All lines from the first one in the listing below to the one holding "We ran ML-r²SCAN", inclusive, are to be copied exactly.

- - -

Predictions of a model fitted to DFT for real and hypothetical materials (not first-principles results)

We ran ML-r2SCAN+rVV10 on a (10$\bar{1}$4)-oriented HfMgSc$_2$Se$_6$ surface (R3) and found that its surface formation energy is 0.7 J/m².
We ran ML-r2SCAN+rVV10 on a (101)-oriented Ag$_2$MgSe$_4$Sn surface (I$\bar{4}$) and found that its surface formation energy is 0.5 J/m².
When the (001) surface of BH13C7N2 (P21/m) is calculated with ML-r2SCAN+rVV10, the surface formation energy is 0.1 J/m².
When the (111) surface of CaY2HfSe6 (C2/c) is calculated with ML-r²SCAN, the surface formation energy is 0.5 J/m².
When a (0001)-oriented Ag$_2$RaS$_4$Sn surface (P3$_1$21) is calculated with ML-r2SCAN+rVV10, the surface formation energy is 0.6 J/m².
When a (111)-oriented BiN$_4$Pb$_2$Rb surface (P4/mmm) is calculated with ML-r2SCAN+rVV10, the surface formation energy is 0.4 J/m².
When a (100)-oriented Al$_6$Os$_4$SnZn surface (P2) is calculated with ML-r²SCAN, the surface formation energy is 2.0 J/m².
We ran ML-r2SCAN+rVV10 on a (210)-oriented Mo$_3$N$_4$ surface (Pm$\bar{3}$m) and found that its surface formation energy is 1.1 J/m².
When the (010) surface of Lu2O2(O2) (C2/m) is calculated with ML-r²SCAN, the surface formation energy is 1.6 J/m².
We ran ML-r²SCAN on a (210)-oriented AsSc$_3$Se$_3$ surface (P4$_1$) and found that its surface formation energy is 0.6 J/m².
When the (150) surface of Y10Au3Zn4GaAl2As10 (C2) is calculated with ML-r²SCAN, the surface formation energy is 1.0 J/m².
When a (0001)-oriented C$_3$Hf$_2$Tl$_2$Zr$_2$ surface (P$\bar{3}$m1) is calculated with ML-r²SCAN, the surface formation energy is 0.6 J/m².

| formula | space group | case | functional | remark | donor level (1+/0) above Ev [eV] |
|---|---|---|---|---|---|
| Be₃Zn₄Cd₂Te₈Se₄ | P2₁/c | Cd-site In (In_{Cd}) | ML-HSE06 hybrid DFT | further charges may be stable | 1.05 |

Estimates, from a fitted model

Columns: ML-estimated direct gap E_g^d [electron-volts]; ML-estimated energy of formation [eV/atom]
SiAg2ZnSe4, 2.31 -0.48
Eu3Ag2Sn2Te0.2S7.8, 2.15 -1.24
Sr1.85Ba0.15GeN2, 1.39 -0.81
TaCaSb2O8, 4.50 -2.40
Li1.95Na0.05Fe2Mo3O12, 1.97 -1.98
SnSe0.07S0.93, 1.27 -0.51
K2Ca3Sn2Se8, 2.52 -1.38
Ba3Sc2SiSe4, 0.94 -1.78
Cd3S2Cl2, 3.76 -0.99
SbS, 1.16 -0.27
LiSnP, 1.62 -0.44
B0.9Ga1.1O3 (C2/m), 6.57 -2.47
Rb6SI4, 3.54 -1.55
Ge0.36Sn0.64Se (Pnma), 0.97 -0.40
Cu0.3Na2.7Fe2Se4, 1.10 -0.81
Ba8Cd2TeSe2S7, 2.86 -2.03
Bi0.18Sb1.82Te3, 0.16 -0.13
Y3AgSiO7, 4.63 -3.29
KLaCdS3, 3.64 -1.68
SiCBr2N2, 6.28 -0.31
CaCoRe2TeO11, 2.84 -1.82
Ca2YbO4, 2.87 -3.36
La0.42Bi1.58S3, 1.31 -0.74
LaMoN3, 1.91 -1.05
Ba0.52Sr0.48TiO3 (Pm-3m), 3.68 -3.44
CGa2, 2.00 0.12
PbGe6Te10 (P3221), 0.79 -0.18
PbNCl, 3.30 -0.34
Mg0.8Zn0.2SiN2, 6.03 -1.33
Rb2AgSb(ClBr2)2, 2.78 -1.28
Au0.04Hg2.96Te2Cl2, 2.73 -0.50
BiS0.69Se0.31I, 1.47 -0.39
Ga5Zr3 [P31m] | ML-DFT (r2SCAN) | formation energy: -0.62 eV/atom
SiGe (110) contacted by ScPd₃ | ML-r²SCAN with HSE06 band edges (remark: this method failed a lab check) | electron barrier: 0.68 eV
tetragonal WSi₂ (001) contact on cubic CdS (110) | ML-r²SCAN+rVV10 with HSE06 band edges (remark: this method failed a lab check) | electron barrier: 0.11 eV
WMo14Cr [P4/mmm], (213) surface | ML-DFT-PBEsol | surface energy: 3.36 J/m2
Ba₇Sr₄Ca [C2/m] | ML-DFT (r2SCAN) | estimated band gap: 0.00 eV
Pt(001) on Na2O(110) (antifluorite structure) | ML-r²SCAN+rVV10 with HSE06 band edges | electron barrier: 1.25 eV
cubic CdTe (110)/cubic Ba₂MgWO₆ (110) heterojunction, fit 2 | ML-r²SCAN+rVV10 with HSE06 band edges | valence offset (film less substrate): 2.18 eV
a-Si₁₉.₁Mg₉.₉La₅.₃Al₃.₈O₆₁.₈ | ML-DFT (r2SCAN) (remark: a learned potential made the glass) | estimated gap with tail states: 4.36 eV
P63/mmc Ru(10-10) on F-43m ZnSe(100) | ML-r²SCAN+rVV10 (remark: this method failed a lab check) | work of separation: 2.31 J/m²
magnesium in silver at 600 K | ML-DFT (r2SCAN) | free energy of segregation to grain boundaries: -0.14 eV
B3C3N2 [P-6m2] | ML-DFT (r2SCAN) | electronic permittivity by r2SCAN: 6.50
orthorhombic YGe₃ (010) contact on cubic In₂O₃ (110) | ML-r²SCAN+rVV10 with HSE06 band edges (remark: this method failed a lab check) | electron barrier: -0.56 eV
VN(100)/1L BiOI contact by ML-r2SCAN+rVV10 => unrelaxed work of separation 0.39 J/m²
Ca2NiS (Cmcm), (113) slab by ML-r²SCAN => surface energy 0.66 J/m²
P-1 HfZrO4(001) [baddeleyite (001)] on Ia-3 Lu2O3(100) by ML-r2SCAN+rVV10 with HSE06 band edges => valence offset (film less substrate) -0.55 eV
amorphous Zr–Ge–N (72 at.% Zr, 22 at.% Ge and 6 at.% N) by ML-r²SCAN (remark: a learned potential made the glass) => formation energy -0.55 eV/atom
# Surrogate-model predictions for real and hypothetical materials (not simulated directly)

[ML-r2SCAN+rVV10] Ba2SbI (space group Fd-3m), (210) surface: ionization potential = 3.24 eV
[ML-r²SCAN] Sr3LaV3O12 (space group Cm, no. 8): mean electron mass = 5.1 electron masses
[ML-r²SCAN] CsYGeS4 (space group P21): mean lattice thermal conductivity with one isotope of each element at 300 K by the Boltzmann equation in r2SCAN = 1.00 W/(m K)
[ML-r2SCAN with hybrid band edges] amorphous Mg0.7Lu0.3O1.15 on GaSb (remark: a learned potential made the glass; this method failed a lab check): electron barrier = 2.03 eV
[ML-r²SCAN] As4SnNBi (space group Cmcm, no. 63): predicted band gap = 0.00 eV
[ML-HSE06] Zn2GaBiAs2S2 (space group C2): predicted band gap = 1.05 eV
[an ML model of a dielectric-dependent hybrid + spin-orbit coupling] BaTiO3/Sr0.5Pb0.5ZrO3 on SrHf0.5Ti0.5O3(001) (remark: this method failed a lab check): electron barrier from the first layer into the second = 1.61 eV
[ML-r²SCAN] amorphous Si74Sr23Sc3 oxide (remark: a learned potential made the glass): formation energy = -3.04 eV/atom
[ML-r²SCAN] Zn5PdAu4 (space group P4/mmm): bulk modulus = 137 GPa
[ML-r2SCAN with HSE06 band edges] PtSn4 on Si(111), with segregated Sn (remark: this method failed a lab check): electron barrier = 0.64 eV
[ML-r²SCAN] YMg3 (space group R-3m, no. 166): plasma frequency = 3.78 eV
[ML-HSE06] AgGa5Se8 (space group P-42m, no. 111): predicted band gap = 1.42 eV
[ML-r2SCAN+U and HSE06] Na15Li5Al4Cl8F24 (space group Cmmm, no. 65): electronic permittivity = 2.07
[ML-r2SCAN on a learned potential's paths] La2MnAl8FeAu (space group P-6m2, no. 187), Al_i diffusion, path: the easiest: migration barrier = 0.54 eV
[ML-HSE06] CaFeSiO5(110) slab (space group C2, no. 5), from the bulk band edges: ionization potential = 7.61 eV
[ML-r2SCAN+rVV10] Sn2MoO4 (space group P1, no. 1): bulk modulus = 53 GPa
[ML-r2SCAN+rVV10 with HSE06 band edges] rhombohedral MoS2(0001)/ZnF2(100) interface: valence offset (film less substrate) = 4.45 eV
[ML-r2SCAN+rVV10] RuAl(110) on YVO4(110) (zircon structure) (remark: this method failed a lab check): work of separation = 1.10 J/m²
[ML-HSE06 + spin-orbit coupling] CdS0.375Se0.625/In0.1875Al0.8125As0.4375Sb0.5625 on InAs(001) (remark: this method failed a lab check): hole barrier from the first layer into the second = -1.13 eV
[ML-r²SCAN] KCuCr4S8(11-1) slab (space group P1, no. 1): surface energy = 0.47 J/m²
[ML-r2SCAN+rVV10] Sc2SiTe4 (space group Fd-3m): predicted band gap = 0.08 eV
[ML-r²SCAN] Ba2PbTiO6(101) slab (space group Cm, no. 8): ionization potential = 5.19 eV
[ML-HSE06 + spin-orbit coupling] Mg0.125Zn0.875O/In0.125Ga0.875N heterojunction on AlN(0001) (remark: this method failed a lab check): electron barrier from the first layer into the second = -0.18 eV
[ML-HSE06] Ba2SeBi2 (space group C2/m, no. 12): predicted band gap = 0.00 eV
[ML-r²SCAN] MnPt3In4 (space group P3m1, no. 156): shear modulus = 36.6 GPa
[ML-r2SCAN with HSE06's shift] a-Al0.4Hf0.36Zr0.24O0.72N0.72 (remark: a learned potential made the glass; this method failed a lab check): predicted Tauc gap = 3.43 eV
[ML-RPBE] LaMg2Pd (space group Cmcm), (010) surface: adsorption energy of CO by RPBE = -1.38 eV
[ML-r2SCAN+rVV10] As2O5(100)/ZrC(100) junction (remark: this method failed a lab check): work of separation = 2.09 J/m²
[ML-r²SCAN] Ti3NiN (space group Cmcm): shear modulus = 103 GPa
[ML-r2SCAN+U] Mn2Fe9B3TeO21 (space group Pm, no. 6): hole mass = 4.9 m_e
[ML-HSE06 + spin-orbit coupling] GaAs0.9375P0.0625/Si0.6875Ge0.3125 heterojunction on Si(001) (remark: this method failed a lab check): hole barrier from the first layer into the second = 0.15 eV
[ML-r²SCAN] AlRu/a-Al2O3 stack, with 7 O/nm² at the interface (remark: a learned potential made the glass; this method failed a lab check): effective work function = 4.56 eV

- - -

REPLY TO THE TASK:
Predictions of a model fitted to DFT for real and hypothetical materials (not first-principles results)

We ran ML-r2SCAN+rVV10 on a (10$\bar{1}$4)-oriented HfMgSc$_2$Se$_6$ surface (R3) and found that its surface formation energy is 0.7 J/m².
We ran ML-r2SCAN+rVV10 on a (101)-oriented Ag$_2$MgSe$_4$Sn surface (I$\bar{4}$) and found that its surface formation energy is 0.5 J/m².
When the (001) surface of BH13C7N2 (P21/m) is calculated with ML-r2SCAN+rVV10, the surface formation energy is 0.1 J/m².
When the (111) surface of CaY2HfSe6 (C2/c) is calculated with ML-r²SCAN, the surface formation energy is 0.5 J/m².
When a (0001)-oriented Ag$_2$RaS$_4$Sn surface (P3$_1$21) is calculated with ML-r2SCAN+rVV10, the surface formation energy is 0.6 J/m².
When a (111)-oriented BiN$_4$Pb$_2$Rb surface (P4/mmm) is calculated with ML-r2SCAN+rVV10, the surface formation energy is 0.4 J/m².
When a (100)-oriented Al$_6$Os$_4$SnZn surface (P2) is calculated with ML-r²SCAN, the surface formation energy is 2.0 J/m².
We ran ML-r2SCAN+rVV10 on a (210)-oriented Mo$_3$N$_4$ surface (Pm$\bar{3}$m) and found that its surface formation energy is 1.1 J/m².
When the (010) surface of Lu2O2(O2) (C2/m) is calculated with ML-r²SCAN, the surface formation energy is 1.6 J/m².
We ran ML-r²SCAN on a (210)-oriented AsSc$_3$Se$_3$ surface (P4$_1$) and found that its surface formation energy is 0.6 J/m².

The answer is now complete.